* _Try it_:
The listing below holds a line with "Q: What does ML-r²SCAN give for La6MgSb6Pd9Pt2" and a later line with "A: The interfacial energy is 0.84 J/m².". Write out those two lines and every line between them, exactly, and nothing else.

* _Study material_:
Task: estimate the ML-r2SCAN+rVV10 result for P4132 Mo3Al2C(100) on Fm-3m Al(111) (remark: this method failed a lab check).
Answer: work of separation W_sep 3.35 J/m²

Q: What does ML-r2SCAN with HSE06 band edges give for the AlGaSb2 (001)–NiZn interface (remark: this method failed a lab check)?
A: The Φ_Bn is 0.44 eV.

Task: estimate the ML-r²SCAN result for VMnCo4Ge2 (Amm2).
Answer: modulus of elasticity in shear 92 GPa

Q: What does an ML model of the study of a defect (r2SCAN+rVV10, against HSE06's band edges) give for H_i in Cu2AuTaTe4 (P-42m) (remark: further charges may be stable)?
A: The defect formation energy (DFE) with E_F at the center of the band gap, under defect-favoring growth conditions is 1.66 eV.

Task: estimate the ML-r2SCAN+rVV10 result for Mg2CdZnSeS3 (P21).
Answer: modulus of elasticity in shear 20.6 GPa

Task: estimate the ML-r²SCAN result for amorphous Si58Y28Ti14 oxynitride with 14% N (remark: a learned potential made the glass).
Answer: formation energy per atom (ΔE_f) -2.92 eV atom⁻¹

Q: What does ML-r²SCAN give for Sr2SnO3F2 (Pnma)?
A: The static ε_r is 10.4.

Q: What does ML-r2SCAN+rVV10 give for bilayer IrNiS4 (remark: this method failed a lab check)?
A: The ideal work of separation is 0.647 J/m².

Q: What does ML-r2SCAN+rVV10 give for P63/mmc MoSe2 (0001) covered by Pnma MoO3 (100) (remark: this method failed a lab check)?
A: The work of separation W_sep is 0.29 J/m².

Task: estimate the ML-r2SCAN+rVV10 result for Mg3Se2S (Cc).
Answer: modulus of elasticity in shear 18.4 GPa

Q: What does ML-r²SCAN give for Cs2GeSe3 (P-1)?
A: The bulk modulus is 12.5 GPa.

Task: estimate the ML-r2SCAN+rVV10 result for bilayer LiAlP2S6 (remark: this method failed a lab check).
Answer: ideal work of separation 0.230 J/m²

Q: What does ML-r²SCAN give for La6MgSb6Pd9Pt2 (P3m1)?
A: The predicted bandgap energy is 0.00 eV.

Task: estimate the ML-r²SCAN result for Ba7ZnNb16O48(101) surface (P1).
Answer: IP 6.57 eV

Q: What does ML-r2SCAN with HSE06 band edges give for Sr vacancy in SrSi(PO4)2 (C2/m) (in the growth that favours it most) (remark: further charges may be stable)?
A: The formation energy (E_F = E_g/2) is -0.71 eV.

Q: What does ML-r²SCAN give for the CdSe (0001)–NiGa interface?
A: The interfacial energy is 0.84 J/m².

* * *

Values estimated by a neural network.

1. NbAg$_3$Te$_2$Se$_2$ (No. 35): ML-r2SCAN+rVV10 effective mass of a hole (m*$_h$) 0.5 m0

--

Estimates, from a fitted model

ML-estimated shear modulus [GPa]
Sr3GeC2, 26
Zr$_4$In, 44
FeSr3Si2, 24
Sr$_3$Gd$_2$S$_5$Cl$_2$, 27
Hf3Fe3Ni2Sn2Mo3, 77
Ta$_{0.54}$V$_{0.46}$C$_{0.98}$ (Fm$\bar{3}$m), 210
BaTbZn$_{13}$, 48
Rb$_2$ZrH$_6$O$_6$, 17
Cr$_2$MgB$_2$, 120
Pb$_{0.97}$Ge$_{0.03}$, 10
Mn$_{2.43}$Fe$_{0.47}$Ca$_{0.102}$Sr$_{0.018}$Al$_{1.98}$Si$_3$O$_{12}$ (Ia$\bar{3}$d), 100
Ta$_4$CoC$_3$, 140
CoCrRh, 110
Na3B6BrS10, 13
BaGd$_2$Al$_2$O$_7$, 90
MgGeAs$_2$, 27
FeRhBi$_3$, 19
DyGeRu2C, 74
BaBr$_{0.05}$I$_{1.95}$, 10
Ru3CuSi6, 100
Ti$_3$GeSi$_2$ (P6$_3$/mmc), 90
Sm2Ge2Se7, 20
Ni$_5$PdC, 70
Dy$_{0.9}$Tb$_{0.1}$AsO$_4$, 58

* _Reply_:
Q: What does ML-r²SCAN give for La6MgSb6Pd9Pt2 (P3m1)?
A: The predicted bandgap energy is 0.00 eV.

Task: estimate the ML-r²SCAN result for Ba7ZnNb16O48(101) surface (P1).
Answer: IP 6.57 eV

Q: What does ML-r2SCAN with HSE06 band edges give for Sr vacancy in SrSi(PO4)2 (C2/m) (in the growth that favours it most) (remark: further charges may be stable)?
A: The formation energy (E_F = E_g/2) is -0.71 eV.

Q: What does ML-r²SCAN give for the CdSe (0001)–NiGa interface?
A: The interfacial energy is 0.84 J/m².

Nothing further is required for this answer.